Write out the full listing again, exactly as it stands.

--------------------

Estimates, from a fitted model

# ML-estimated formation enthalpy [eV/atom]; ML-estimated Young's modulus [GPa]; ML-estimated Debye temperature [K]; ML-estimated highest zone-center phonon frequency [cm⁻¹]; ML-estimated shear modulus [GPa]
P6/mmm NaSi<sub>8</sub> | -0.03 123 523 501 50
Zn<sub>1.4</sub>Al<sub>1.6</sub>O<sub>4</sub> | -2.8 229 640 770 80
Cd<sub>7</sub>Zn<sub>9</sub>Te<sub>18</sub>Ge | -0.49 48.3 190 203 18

--------------------

[Response]
Estimates, from a fitted model

# ML-estimated formation enthalpy [eV/atom]; ML-estimated Young's modulus [GPa]; ML-estimated Debye temperature [K]; ML-estimated highest zone-center phonon frequency [cm⁻¹]; ML-estimated shear modulus [GPa]
P6/mmm NaSi<sub>8</sub> | -0.03 123 523 501 50
Zn<sub>1.4</sub>Al<sub>1.6</sub>O<sub>4</sub> | -2.8 229 640 770 80
Cd<sub>7</sub>Zn<sub>9</sub>Te<sub>18</sub>Ge | -0.49 48.3 190 203 18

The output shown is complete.